**YOUR OBJECTIVE:** Look through the material that follows and show every line with the string "Schottky".

**RECORDS TO PROCESS:**

crystal	symmetry	theory	electron density-of-states effective mass [m_0]
Na2LiAlH6	Fm-3m	ML-r²SCAN	0.5
Ce1 Cl1 H2	No. 63	ML-r²SCAN+U	11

- triclinic MgNiO₈Pd₃ [P1̄, No. 2]: ML-r²SCAN+rVV10 effective mass (holes) 3.7 m_0
- monoclinic CuMgO₃Zn [Pm, No. 6]: ML-DFT (r2SCAN) effective mass (holes) 2.25 m_0
- monoclinic Br₄PbSr [C2/m, No. 12]: ML-r²SCAN+rVV10 effective mass (holes) 1.28 m_0
- monoclinic K₂Na₂Nd₄O₁₃Ta₂ [C2/c, No. 15]: ML-DFT (r2SCAN) effective mass (holes) 6.2 m_0
- triclinic AuCaO₂ [P1̄, No. 2]: ML-DFT (r2SCAN) effective mass (holes) 1.43 m_0
- hexagonal AlCd₁₅F₄₆Hg₆Li [P6₃22, No. 182]: ML-r²SCAN+rVV10 effective mass (holes) 8.3 m_0
- triclinic C₁₃F₂K₉NO [P1̄, No. 2]: ML-r²SCAN+rVV10 effective mass (holes) 8.5 m_0
- orthorhombic KH₄B₅C₂O₈ [Pma2, No. 28]: ML-DFT (r2SCAN) effective mass (holes) 3.8 m_0
- double perovskite Ca₂O₆SbSc: ML-DFT (r2SCAN) effective mass (holes) 3.9 m_0
- Ti2PbSeO8 [R3]: ML-r²SCAN+rVV10 effective mass (holes) 1.95 m_0
- monoclinic Cr₄F₁₁MoTl₂ [Pm, No. 6]: ML-r²SCAN+U effective mass (holes) 10.2 m_0
- monoclinic O₄SbTa [C2/c, No. 15]: ML-DFT (r2SCAN) effective mass (holes) 1.22 m_0
- Ge6H11Cl13N2Mn6 [C2]: ML-r²SCAN+rVV10 effective mass (holes) 8.2 m_0
- monoclinic C₆H₁₆SN [P2₁, No. 4]: ML-r²SCAN+rVV10 effective mass (holes) 9.5 m_0
- Ba2Ge3O8 [C2/m]: an ML model of a calculation of effective masses (r²SCAN on HSE06's structure, without spin-orbit coupling) average hole effective mass 2.93 m_0
- monoclinic C₈H₁₄N₂O₇S₂ [P2/c, No. 13]: ML-r²SCAN+rVV10 effective mass (holes) 11.9 m_0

Machine-learning estimates for known or invented materials (not first-principles results)

Ba6Sr9In6Pt4Au10 in C2/m by ML-DFT (r2SCAN) → volume-specific absorption cross-section σ_abs/V of a small sphere in H₂O (700–1350 nm) 7.07 μm²/μm³
Sr5LaZn6 in Cmmm by ML-DFT (r2SCAN) → volume-specific absorption cross-section σ_abs/V of a small sphere in H₂O (700–1350 nm) 6.89 μm²/μm³
Y2Mn3Ni in R-3m by ML-DFT (r2SCAN) → volume-specific absorption cross-section σ_abs/V of a small sphere in H₂O (700–1350 nm) 5.43 μm²/μm³
Ga2In in Pnma by ML-DFT (r2SCAN) → volume-specific absorption cross-section σ_abs/V of a small sphere in H₂O (700–1350 nm) 1.08 μm²/μm³
Ta3Mn2 in P4/mmm by ML-DFT (r2SCAN) → volume-specific absorption cross-section σ_abs/V of a small sphere in H₂O (700–1350 nm) 3.27 μm²/μm³
Pd2Pt5Se2S8 in F-43m by ML-DFT (r2SCAN) → volume-specific absorption cross-section σ_abs/V of a small sphere in H₂O (700–1350 nm) 3.08 μm²/μm³
Ra2TiRuO6 in P4/mmm by ML-DFT (r2SCAN) → volume-specific absorption cross-section σ_abs/V of a small sphere in H₂O (700–1350 nm) 3.12 μm²/μm³
Pd2SiSe6 in C2/m by ML-r2SCAN+rVV10 → volume-specific absorption cross-section σ_abs/V of a small sphere in H₂O (700–1350 nm) 3.39 μm²/μm³
HfAg4In4 in P42/nmc by ML-DFT (r2SCAN) → volume-specific absorption cross-section σ_abs/V of a small sphere in H₂O (700–1350 nm) 3.34 μm²/μm³
FePd3Bi2 in C2/m by ML-DFT (r2SCAN) → volume-specific absorption cross-section σ_abs/V of a small sphere in H₂O (700–1350 nm) 4.08 μm²/μm³
La4Te2S3 in Cmce by ML-r2SCAN+rVV10 → volume-specific absorption cross-section σ_abs/V of a small sphere in H₂O (700–1350 nm) 12.1 μm²/μm³
La5Au2As in Pbam by ML-r2SCAN+rVV10 → volume-specific absorption cross-section σ_abs/V of a small sphere in H₂O (700–1350 nm) 5.75 μm²/μm³
Pt21InCo20 in Pm-3m by ML-DFT (r2SCAN) → volume-specific absorption cross-section σ_abs/V of a small sphere in H₂O (700–1350 nm) 3.94 μm²/μm³
Hf4Sn5Al2 in P2/m by ML-DFT (r2SCAN) → volume-specific absorption cross-section σ_abs/V of a small sphere in H₂O (700–1350 nm) 4.08 μm²/μm³
Zr3ZnN2 in P63/mmc by ML-DFT (r2SCAN) → volume-specific absorption cross-section σ_abs/V of a small sphere in H₂O (700–1350 nm) 4.49 μm²/μm³
CrAg3 in I4/mmm by ML-DFT (r2SCAN) → volume-specific absorption cross-section σ_abs/V of a small sphere in H₂O (700–1350 nm) 4.04 μm²/μm³
Sr2Ca6IrFe in Fm-3m by ML-DFT (r2SCAN) → volume-specific absorption cross-section σ_abs/V of a small sphere in H₂O (700–1350 nm) 8.59 μm²/μm³
YSc4InGa5Pt8 in P3m1 by ML-DFT (r2SCAN) → volume-specific absorption cross-section σ_abs/V of a small sphere in H₂O (700–1350 nm) 6.85 μm²/μm³
SrNiPd6 in P4/mmm by ML-DFT (r2SCAN) → volume-specific absorption cross-section σ_abs/V of a small sphere in H₂O (700–1350 nm) 4.77 μm²/μm³
Sc8Al8IrRh3 in C2/m by ML-DFT (r2SCAN) → volume-specific absorption cross-section σ_abs/V of a small sphere in H₂O (700–1350 nm) 5.44 μm²/μm³
Ni4InSi in Pmc21 by ML-DFT (r2SCAN) → volume-specific absorption cross-section σ_abs/V of a small sphere in H₂O (700–1350 nm) 4.64 μm²/μm³
TiTaW14 in Cmmm by ML-DFT (r2SCAN) → volume-specific absorption cross-section σ_abs/V of a small sphere in H₂O (700–1350 nm) 4.19 μm²/μm³
Ca2CuN2 in I4/mmm by ML-DFT (r2SCAN) → volume-specific absorption cross-section σ_abs/V of a small sphere in H₂O (700–1350 nm) 12.1 μm²/μm³
Ba6Al2InSi3 in P21/m by ML-DFT (r2SCAN) → volume-specific absorption cross-section σ_abs/V of a small sphere in H₂O (700–1350 nm) 5.42 μm²/μm³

According to ML-r2SCAN, TaAgS<sub>3</sub> (Pnma, #62) has an electronic dielectric constant of 9.8. According to ML-r2SCAN+rVV10 with HSE06 band edges, a CoGa<sub>3</sub>(100) (P4<sub>2</sub>/mnm) contact to GeO<sub>2</sub>(100) (P4<sub>2</sub>/mnm) (remark: this method failed a lab check) has an n-SBH of 0.04 eV. At the ML-HSE06 level, Hf<sub>3</sub>Ni<sub>2</sub>O<sub>8</sub>(021) surface (C2/m, #12) (from the bulk band edges) shows an ionisation energy of 7.57 eV. According to ML-r2SCAN, Cu8AgGa7O16 (P1) has a compression modulus of 98 GPa. According to ML-r2SCAN, AlLaN<sub>2</sub> (Pbca, #61) has a compression modulus of 138 GPa. At the ML-r2SCAN+rVV10 with HSE06 band edges level, Fm-3m TbTe(100) on P63mc BeO(10-10) (remark: this method failed a lab check; 4f levels left out) shows an n-SBH of 4.27 eV. According to ML-r2SCAN, a-Al-Nb-O (cation ratio Al:Nb = 89:11) (remark: a learned potential made the glass) has a static dielectric constant of 10.1. At the ML-r2SCAN+rVV10 with HSE06 band edges level, R-3m NaYS2(0001) on Pnnm CaBr2(110) shows a barrier height for holes going from NaYS<sub>2</sub> to CaBr<sub>2</sub> of 2.67 eV. At the ML-r2SCAN+rVV10 level, MnAt2 (R-3m) shows an average electron effective mass of 1.44 m₀. According to ML-r2SCAN, InPt<sub>2</sub>Ba<sub>2</sub> (C2/c, #15) has a compression modulus of 56 GPa. According to ML-r2SCAN, ZrCo3Ga2 (P6/mmm) has a compression modulus of 153 GPa. At the ML-r2SCAN level, In<sub>3</sub>O<sub>4</sub>I (Cmcm, #63) shows an electronic dielectric permittivity ε<sub>el</sub> (r2SCAN meta-GGA) of 4.66. At the ML-r2SCAN+D3 level, a-Se-Ge-Sb-S (14 at.% Ge, 10 at.% Sb and 8 at.% S, balance Se) (remark: a learned potential made the glass) shows an energy of formation (E<sub>form</sub>) of -0.10 eV per atom. At the ML-HSE06 with spin–orbit coupling level, Zn0.25Mg0.75S0.5625Se0.4375/Al0.875Ga0.125As0.9375P0.0625 on Ge(110) (remark: this method failed a lab check) shows a barrier height for holes going from Zn<sub>0.25</sub>Mg<sub>0.75</sub>S<sub>0.5625</sub>Se<sub>0.4375</sub> to Al<sub>0.875</sub>Ga<sub>0.125</sub>As<sub>0.9375</sub>P<sub>0.0625</sub> of -1.63 eV. According to ML-r2SCAN+rVV10 and HSE06, SnHfO<sub>4</sub> (Pca2<sub>1</sub>, #29) has an electronic dielectric constant of 4.04. According to ML-r2SCAN+rVV10 with HSE06 band edges, the Al(100)/monolayer PtS<sub>2</sub> junction (remark: this method failed a lab check) has an n-SBH of 1.09 eV. According to ML-HSE06, Mo<sub>3</sub>Bi<sub>2</sub>O<sub>12</sub> (P-42<sub>1</sub>m, #113) has an electronic dielectric constant of 4.25. At the ML-HSEsol level, LiAlS2 (P-4m2) shows a static relative permittivity of 6.32. At the ML-r2SCAN level, RuOsAg<sub>4</sub>Rb<sub>4</sub>O<sub>8</sub> (P-1, #2) shows a compression modulus of 36.5 GPa. At the ML-r2SCAN+rVV10 level, Ni(111) on WB(112) (α-MoB structure) (remark: this method failed a lab check) shows a separation work of 4.52 J m⁻². At the ML model of a dielectric-dependent hybrid with spin–orbit coupling level, the LaLuO<sub>3</sub>/BaSnO<sub>3</sub> heterojunction (substrate: La<sub>0.5</sub>Bi<sub>0.5</sub>In<sub>0.5</sub>Y<sub>0.5</sub>O<sub>3</sub>(001)) (remark: this method failed a lab check) shows a barrier height for holes going from LaLuO<sub>3</sub> to BaSnO<sub>3</sub> of 0.82 eV. At the ML-r2SCAN level, Mn4GaAl (P4/mcc) shows an E<sub>f</sub> of -0.15 eV per atom. According to ML-r2SCAN+rVV10, a Tm(0001) (P6<sub>3</sub>/mmc)/NiSb(10-10) (P6<sub>3</sub>/mmc) stack (remark: this method failed a lab check) has an ideal work of separation (W<sub>sep</sub>) of 2.79 J m⁻². According to ML-r2SCAN+rVV10, Zn<sub>4</sub>Mg<sub>2</sub>LuAgTe<sub>8</sub> (P-3m1, #164) has a compression modulus of 49.2 GPa.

Estimates, from a fitted model

Columns: ML-estimated forbidden gap [eV]; ML-estimated shear modulus [gigapascals]; ML-estimated mean atomic volume [Å³ per atom]; ML-estimated nanoindentation hardness [HV]; ML-estimated Young's modulus [GPa]
As4Ba6P2Rb2Ti, 0.92 15 34.7 239 37.4
MoPdS6Sr2, 1.29 20 22.2 255 51
I6K2NaY, 3.69 6.2 41.9 62 16.0
Cs2AgBi0.34Sb0.66Br6, 2.14 9 35.9 77 23.2
O4Ta2Y, 1.11 100 12.71 1427 245
Bi0.46Sb1.54Se2.91S0.09, 0.98 15 27.1 84 38.3
AsBrS, 2.40 9 26.1 54 22.7
RbEuS1.7Se0.3, 1.68 19 28.9 165 48.0
Cd0.93Mg0.07Te, 1.66 14 33.3 79 36.6
BaBrF0.99Cl0.01, 6.82 19 25.3 103 48.0
B2BaK4O6, 4.81 16 16.68 246 41.6
Ba2GeSb2Se7, 1.41 15 30.2 143 37.6
Cd0.98Sr0.02O [Fm-3m], 2.54 49 13.08 418 130
Rb0.5K1.5ZnGe2Se6, 2.22 11 28.7 181 29.1
Y0.48Ga1.46In0.0564Rh0.0036O3, 4.67 70 11.61 1250 188
S0.2W0.8O3, 3.20 41 13.73 556 100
Values estimated by a neural network for real and hypothetical materials:

SbMgS2 [I-42d] | ML-HSE06, on the structure from HSEsol | HSE06 electronic dielectric constant 6.95
Rb$_{4}$LiNp$_{3}$O$_{12}$ (rubidium lithium neptunium oxide) [#229] | ML-r²SCAN | estimated energy band gap 0.88 eV
Cu$_{18}$H$_{13}$Br$_{2}$NO$_{3}$ [#2] | ML-r2SCAN+rVV10 | estimated energy band gap 0.48 eV
Pd$_{2}$AlO$_{6}$ (palladium aluminum oxide) [#136] | ML-r²SCAN | formation energy per atom -1.17 eV per atom
triiron aluminide (110) (Fm$\bar{3}$m)/Ba$_{3}$P$_{2}$O$_{8}$(0001) (R$\bar{3}$m) Schottky contact | ML-r2SCAN+rVV10 with HSE06 band edges (remark: this method failed a lab check) | n-type Schottky barrier 3.82 eV
AlCu$_{2}$AgAs$_{2}$P$_{4}$ [#14] | ML-r²SCAN | low-frequency dielectric constant 17.0
interface of AlGaAs (Al fraction 0.4375) with In$_{0.3125}$Al$_{0.5625}$Ga$_{0.125}$P, (001) orientation, at the in-plane lattice constant of GaAs | ML-HSE06 with spin–orbit coupling (remark: this method failed a lab check) | conduction band offset of In$_{0.3125}$Al$_{0.5625}$Ga$_{0.125}$P with respect to Al$_{0.4375}$Ga$_{0.5625}$As -0.34 eV
AgMg$_{2}$FeTe$_{4}$ (silver magnesium iron telluride) [#121], (1 0 1) face | ML-r2SCAN+rVV10 | surface energy γ 0.49 J m-2
RbInGaSb$_{2}$ (rubidium indium gallium antimonide) [#186], (10$\bar{1}$0) face | ML-r²SCAN | vacuum work function 3.18 eV
Ta$_{3}$Ni$_{6}$Bi$_{3}$S$_{13}$ (tantalum nickel bismuth sulfide) [#38] | ML-PBEsol | estimated energy band gap 0.00 eV
rubidium hexafluoroniobate (11$\bar{2}$3) surface [#148] | ML-r²SCAN | surface energy γ 0.14 J m-2
amorphous tellurium aluminum titanium oxide (Te$_{0.86}$Al$_{0.08}$Ti$_{0.06}$O$_{1.96}$) | ML-r2SCAN+rVV10 (remark: a learned potential made the glass) | tensile modulus 48.1 GPa
amorphous Zr58Ga36Zn6 oxide | ML-r2SCAN+rVV10 (remark: a learned potential made the glass) | energy of formation ΔE$_{f}$ -3.03 eV per atom
C$_{13}$H$_{19}$NO$_{5}$ [#4] | ML-r2SCAN+rVV10 | electron effective mass m* 8.8 mₑ
LuMg(110) (Pm$\bar{3}$m) on a lutetium oxide (110) (Ia$\bar{3}$) substrate | ML-r2SCAN+rVV10 (remark: this method failed a lab check) | separation work 1.86 J m-2
Sc$_{2}$Sb/Ga$_{2}$AsP(001) metal-semiconductor junction | ML-r²SCAN | interface energy -0.65 J m-2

Machine-learning estimates for known or invented materials (not calculations).

Calculations on Sc(0001) on BaSO₄(100) with ML-r2SCAN+rVV10 with HSE06 band edges yield a barrier height ΦBn of 2.1 eV.
With ML-r2SCAN+rVV10 with HSE06 band edges, we obtain for TiAl(101) on rutile-type SiO₂(110) a barrier height ΦBn of 3.4 eV.
With ML-r2SCAN+rVV10 with HSE06 band edges, we obtain for Cd(0001) on SrF₂(111) a barrier height ΦBn of 3.2 eV.
With ML-r2SCAN+rVV10 with HSE06 band edges, we obtain for Ir(001) on BeAl₂O₄(101) a barrier height ΦBn of 4.9 eV.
{"compound": "Al4HfO8", "space_group": "F-43m", "system": "(100)-oriented surface", "method": "ML-r²SCAN", "ionization potential [eV]": 6.7}
{"compound": "ordered Mg0.2Zn0.8Se", "space_group": "P3m1", "system": "(11-20)-oriented surface", "method": "ML-r2SCAN+rVV10", "ionization potential [eV]": 6.1}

Surrogate-model predictions for materials that may not exist (not first-principles results):

When BaSr2AlP3 [Cmce] is calculated with ML-r2SCAN + spin-orbit coupling, the linear-in-k valence-band spin-splitting parameter is 0.0000 eV Å.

A fitted model's guesses for materials that may not exist

crystal  space group  system  theory  remark  ionization potential [eV]
Ho2O5Zr(101)  Pnma  from the bulk band edges  ML-r2SCAN meta-GGA  4f levels left out  6.24
infinite-layer CaCuO2(111)  -  from the bulk band edges  ML-r²SCAN+U  -  4.76
ordered GaAs0.5P0.5(001)  I-42d  from the bulk band edges  ML-r2SCAN meta-GGA  -  4.95
BaLaGaTiO6  F-43m  (331) surface, from the bulk band edges  ML-HSE06 hybrid DFT  -  6.86
CrCs2F6Na(0001)  R-3m  from the bulk band edges  ML-HSE06 hybrid DFT  -  5.51
CuErMnS3(130)  Cmcm  from the bulk band edges  ML-HSE06 hybrid DFT  4f levels left out  5.40
SrCaP2S7  P21/c  (100) surface, from the bulk band edges  ML-r²SCAN+U  -  6.02
BeLi2Se4Sn(001)  I-42m  from the bulk band edges  ML-HSE06 hybrid DFT  -  5.05
Ag2Mn3O4  C2/c  (20-1) surface, from the bulk band edges  ML-r²SCAN+U  -  4.58
SnSiO3  P2/c  (100) surface, from the bulk band edges  ML-r2SCAN meta-GGA  -  5.47
BaO5TiV(10-10)  P-3m1  from the bulk band edges  ML-r²SCAN+U  -  4.36
BaKP(11-21)  P-62m  from the bulk band edges  ML-r2SCAN meta-GGA  -  2.30
CsF6ORe(010)  P21/c  from the bulk band edges  ML-HSE06 hybrid DFT  -  9.83
P2SSe2(10-17)  R-3m  from the bulk band edges  ML-r²SCAN+rVV10  -  5.14
CoMg30O32Y(11-20)  P3m1  from the bulk band edges  ML-r2SCAN meta-GGA  -  3.08
In2STe2(110)  Imm2  from the bulk band edges  ML-r²SCAN+rVV10  -  5.96
O5Sc2Sn(011)  P-1  from the bulk band edges  ML-HSE06 hybrid DFT  -  7.62
C5H6P3NaO7(101)  P21/m  from the bulk band edges  ML-r²SCAN+rVV10  -  7.01
MnS  F-43m  (210) surface, from the bulk band edges  ML-HSE06 hybrid DFT  -  7.07
SH4CoGeO4·H2O  Pmn21  (110) surface, from the bulk band edges  ML-r²SCAN+U+rVV10  -  5.85
I3SnTl(010)  Cmcm  from the bulk band edges  ML-HSE06 hybrid DFT  -  5.30
O3PdSr(110)  C2221  from the bulk band edges  ML-HSE06 hybrid DFT  -  5.87
BaSe4Te(001)  P21/c  from the bulk band edges  ML-HSE06 hybrid DFT  -  5.06
C2N4SrZn(010)  Cmcm  from the bulk band edges  ML-HSE06 hybrid DFT  -  6.11
HfPd4Sb4Ti2(110)  I-42m  from the bulk band edges  ML-HSE06 hybrid DFT  -  4.72
FeO8OsSr4(130)  Cmmm  from the bulk band edges  ML-r²SCAN+U  -  3.45
O15Sc5Ta3(010)  Pnc2  from the bulk band edges  ML-r²SCAN+rVV10  -  7.69
Bi2S6Se2Sr5(0001)  P-3m1  from the bulk band edges  ML-r²SCAN+rVV10  -  6.04
HgIr2S4(310)  Fd-3m  from the bulk band edges  ML-r²SCAN+rVV10  -  5.44
Al2CdO4(100)  Fd-3m  from the bulk band edges  ML-HSE06 hybrid DFT  -  6.87
Rb2Cr2O7  P-1  (11-1) surface, from the bulk band edges  ML-r2SCAN meta-GGA  -  7.22
In5S12Sb3(001)  P21/m  from the bulk band edges  ML-HSE06 hybrid DFT  -  6.43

# Estimates from a network trained on simulations for possibly hypothetical materials (not first-principles results)

With ML-r2SCAN+SOC, we obtain for NaBTi2O6 [R3] a VB spin splitting of 1.18 meV.
With ML-r2SCAN+SOC, we obtain for Ag2MgGeS4 [I-4] a VB spin splitting of 8.65 meV.
Calculations on Cs2SnAs2S6 [P-3] with ML-r2SCAN+SOC yield a VB spin splitting of 0.00 meV.
With ML-r2SCAN+SOC, we obtain for SiOS [Ima2] a VB spin splitting of 0.01 meV.
Calculations on Na3Zn4InF12 [Pm] with ML-r2SCAN+SOC yield a VB spin splitting of 0.04 meV.
Calculations on Pb3(IO3)2Br4 [C2/c] with ML-r2SCAN+SOC yield a VB spin splitting of 0.00 meV.
Calculations on CaYVO5 [Pbca] with ML-r2SCAN+SOC yield a VB spin splitting of 0.00 meV.
Calculations on SrSi4(PO4)6 [R-3] with ML-r2SCAN+SOC yield a VB spin splitting of 0.00 meV.
With ML-r2SCAN+SOC, we obtain for Ba4Ta2O9 [P-3m1] a VB spin splitting of 0.00 meV.
With ML-r2SCAN+SOC, we obtain for Ge2H3AgN4 [P2221] a VB spin splitting of 3.42 meV.
Calculations on K2SrCeNb2As2O14 [P-1] with ML-r2SCAN+SOC yield a VB spin splitting of 0.00 meV.
With ML-r2SCAN+SOC, we obtain for C2H11F9O8 [I-4m2] a VB spin splitting of 0.02 meV.
With ML-r2SCAN+SOC, we obtain for SrV2Br4Cl8 [C2] a VB spin splitting of 2.11 meV.
Calculations on Rb3TlNp2S6 [C2/m] with ML-r2SCAN+SOC yield a VB spin splitting of 0.00 meV.
Calculations on Rb2Ba2TeS6 [C2/m] with ML-r2SCAN+SOC yield a VB spin splitting of 0.00 meV.
With ML-r2SCAN+SOC, we obtain for K2Ra2BaO4 [R-3m] a VB spin splitting of 0.00 meV.
With ML-r2SCAN+SOC, we obtain for LaBO3 [R-3c] a VB spin splitting of 0.00 meV.
With ML-r2SCAN+SOC, we obtain for C22H26Br2N2O2 [P-1] a VB spin splitting of 0.00 meV.
Calculations on K3Ac2InSe6 [C2/m] with ML-r2SCAN+SOC yield a VB spin splitting of 0.00 meV.
Calculations on ordered MgGe0.5Sn0.5N2 [Pmn21] with ML-r2SCAN+SOC yield a VB spin splitting of 0.01 meV.
With ML-r2SCAN+SOC, we obtain for GaTeI [P21/c] a VB spin splitting of 0.00 meV.
With ML-r2SCAN+SOC, we obtain for MgHfN2 [Pnma] a VB spin splitting of 0.00 meV.
With ML-r2SCAN+SOC, we obtain for CaNdAgSe3 [P21/m] a VB spin splitting of 0.00 meV.
Calculations on TlSrInCl6 [P312] with ML-r2SCAN+SOC yield a VB spin splitting of 0.00 meV.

# Estimates from a network trained on simulations for real and hypothetical materials

| crystal | symmetry | system | theory | remark | result |
|---|---|---|---|---|---|
| CaAu2O4 | I41/a | - | ML-r²SCAN0 | - | electronic part of the relative permittivity (ε_el) 5.16 |
| junction between Al0.1875Ga0.8125As0.75P0.25 and Si0.28125Ge0.59375Sn0.125 on GaAs(110) | - | - | ML-HSE06 + spin-orbit coupling | this method failed a lab check | valence band lineup (Al0.1875Ga0.8125As0.75P0.25 measured from Si0.28125Ge0.59375Sn0.125) -0.78 eV |
| Li4Pd3Bi4(121) surface | Immm | - | ML-DFT-r2SCAN | - | surface energy γ 0.49 J m⁻² |
| HfCuGeAs | P4/nmm | - | ML-DFT-r2SCAN | - | formation enthalpy -0.56 eV atom⁻¹ |
| Si2N2O (110)/Cu (100) | - | - | ML-r²SCAN+rVV10 | this method failed a lab check | work per unit area to separate the interface into two free surfaces 1.83 J m⁻² |
| junction between Y0.5Bi0.5GaO3 and BaHf0.25Ti0.75O3 on NaSbO3(001) | - | - | an ML model of a dielectric-dependent hybrid + spin-orbit coupling | this method failed a lab check | valence band lineup (Y0.5Bi0.5GaO3 measured from BaHf0.25Ti0.75O3) 1.03 eV |
| Co6MoW | Pm-3m | neutral V_Co, Co-rich | ML-DFT-r2SCAN | - | formation enthalpy 1.86 eV |
| NbN (100)/1L-PbI2 junction | - | - | ML-r²SCAN+rVV10 with HSE06 band edges | this method failed a lab check | n-type Schottky barrier height 0.09 eV |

Values estimated by a neural network for known or invented materials (not calculations).

Task: estimate the ML-r2SCAN meta-GGA result for K-doped Ni at 600 K.
Answer: grain-boundary segregation free energy ΔG_seg -2.0 eV

Q: What does ML-r2SCAN meta-GGA give for yttrium in hexagonal close-packed cobalt at 600 K?
A: The grain-boundary segregation free energy ΔG_seg is -1.4 eV.

Q: What does ML-r2SCAN meta-GGA give for H-doped Al at 450 K?
A: The grain-boundary segregation free energy ΔG_seg is -0.2 eV.

Q: What does ML-r2SCAN meta-GGA give for Ru-doped Ni at 450 K?
A: The grain-boundary segregation free energy ΔG_seg is -0.2 eV.

Task: estimate the ML-r2SCAN meta-GGA result for Ni-doped Rh at 750 K.
Answer: grain-boundary segregation free energy ΔG_seg -0.2 eV

Task: estimate the ML-r2SCAN meta-GGA result for Sb in Mo at 750 K.
Answer: grain-boundary segregation free energy ΔG_seg -1.1 eV

Q: What does ML-r2SCAN meta-GGA give for Ga-doped Cu at 700 K?
A: The grain-boundary segregation free energy ΔG_seg is -0.2 eV.

Task: estimate the ML-r2SCAN meta-GGA result for Na in Mo at 900 K.
Answer: grain-boundary segregation free energy ΔG_seg -1.1 eV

**ANSWER SECTION:**
triiron aluminide (110) (Fm$\bar{3}$m)/Ba$_{3}$P$_{2}$O$_{8}$(0001) (R$\bar{3}$m) Schottky contact | ML-r2SCAN+rVV10 with HSE06 band edges (remark: this method failed a lab check) | n-type Schottky barrier 3.82 eV
| NbN (100)/1L-PbI2 junction | - | - | ML-r²SCAN+rVV10 with HSE06 band edges | this method failed a lab check | n-type Schottky barrier height 0.09 eV |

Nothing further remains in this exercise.